→ WHAT YOU SHOULD DO
Lines from the beginning of the entries up to and including the one with "According to CCSD(T)//ωB97X-D3(BJ), the process" must be duplicated word for word; leave out all others.

========

According to CCSD(T)//ωB97X-D3(BJ), Br-atom loss on electron ionization of gaseous IrClBr (products: IrCl⁺ + Br + 2 e⁻) (remark: not checked against measurements; includes a large, rough spin-orbit shift) has a thermochemical threshold at 0 K of 12.48 eV.

At the r²SCAN-D4//ωB97X-D3(BJ) level, the gas-phase DEA reaction WH2Cl2 + e⁻ → WHCl2⁻ + H (remark: not checked against measurements) shows a thermochemical threshold at 0 K of 1.22 eV.

At the ωB97M-V//ωB97X-D3(BJ) level, the gas-phase dissociative ionization e⁻ + ZrF4(SMe2) → ZrF3(SMe2) + F⁺ + 2 e⁻ (remark: not checked against measurements) shows a thermochemical threshold at 0 K of 24.17 eV.

According to PBE0-D3(BJ)//ωB97X-D3(BJ), the gas-phase ion-pair formation e⁻ + GeH2Et → GeH2⁻ + C2H5⁺ + e⁻ (remark: not checked against measurements) has a thermochemical threshold at 0 K of 9.05 eV.

According to CCSD(T)//ωB97X-D3(BJ), the gas-phase ion-pair formation e⁻ + SnFBr2 → SnBr2⁺ + F⁻ + e⁻ (remark: not checked against measurements) has a thermochemical threshold at 0 K of 9.16 eV.

At the ωB97M-V//ωB97X-D3(BJ) level, the gas-phase dissociative electron attachment e⁻ + InF3(PMe3) → InF2(PMe3) + F⁻ (remark: not checked against measurements) shows a thermochemical threshold at 0 K of 1.51 eV.

According to CCSD(T)//ωB97X-D3(BJ), the process e⁻ + Ir(CO)2 → Ir(CO)⁻ + CO (DEA, gas phase) (remark: not checked against measurements; includes a large, rough spin-orbit shift) has a thermochemical threshold at 0 K of 0.48 eV.

At the ωB97M-V//ωB97X-D3(BJ) level, the gas-phase dissociative electron attachment e⁻ + HfClBr3 → HfBr3⁻ + Cl (remark: not checked against measurements) shows a thermochemical threshold at 0 K of 3.82 eV.

According to CCSD(T)//ωB97X-D3(BJ), the gas-phase ion-pair dissociation e⁻ + ReO2Cl → ReO2⁺ + Cl⁻ + e⁻ (remark: not checked against measurements; some of this molecule's thresholds have a large triples correction; a ground state's spin is unsure) has a thermochemical threshold at 0 K of 10.43 eV.

According to B2GP-PLYP-D3(BJ)//ωB97X-D3(BJ), the gas-phase DEA reaction H3PO3 + e⁻ → HOPHO2⁻ + H (parent molecule: phosphonic acid) (remark: not checked against measurements) has a thermochemical threshold at 0 K of 0.60 eV.

At the r²SCAN-D4//ωB97X-D3(BJ) level, the gas-phase dissociative ionization e⁻ + HNO → NO + H⁺ + 2 e⁻ (remark: not checked against measurements) shows a thermochemical threshold at 0 K of 15.49 eV.

At the r²SCAN-D4//ωB97X-D3(BJ) level, the gas-phase DEA reaction SeO2F + e⁻ → SeO2⁻ + F (remark: not checked against measurements) shows a thermochemical threshold at 0 K of 0.13 eV.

========

→ WRITTEN SOLUTION
According to CCSD(T)//ωB97X-D3(BJ), Br-atom loss on electron ionization of gaseous IrClBr (products: IrCl⁺ + Br + 2 e⁻) (remark: not checked against measurements; includes a large, rough spin-orbit shift) has a thermochemical threshold at 0 K of 12.48 eV.

At the r²SCAN-D4//ωB97X-D3(BJ) level, the gas-phase DEA reaction WH2Cl2 + e⁻ → WHCl2⁻ + H (remark: not checked against measurements) shows a thermochemical threshold at 0 K of 1.22 eV.

At the ωB97M-V//ωB97X-D3(BJ) level, the gas-phase dissociative ionization e⁻ + ZrF4(SMe2) → ZrF3(SMe2) + F⁺ + 2 e⁻ (remark: not checked against measurements) shows a thermochemical threshold at 0 K of 24.17 eV.

According to PBE0-D3(BJ)//ωB97X-D3(BJ), the gas-phase ion-pair formation e⁻ + GeH2Et → GeH2⁻ + C2H5⁺ + e⁻ (remark: not checked against measurements) has a thermochemical threshold at 0 K of 9.05 eV.

According to CCSD(T)//ωB97X-D3(BJ), the gas-phase ion-pair formation e⁻ + SnFBr2 → SnBr2⁺ + F⁻ + e⁻ (remark: not checked against measurements) has a thermochemical threshold at 0 K of 9.16 eV.

At the ωB97M-V//ωB97X-D3(BJ) level, the gas-phase dissociative electron attachment e⁻ + InF3(PMe3) → InF2(PMe3) + F⁻ (remark: not checked against measurements) shows a thermochemical threshold at 0 K of 1.51 eV.

According to CCSD(T)//ωB97X-D3(BJ), the process e⁻ + Ir(CO)2 → Ir(CO)⁻ + CO (DEA, gas phase) (remark: not checked against measurements; includes a large, rough spin-orbit shift) has a thermochemical threshold at 0 K of 0.48 eV.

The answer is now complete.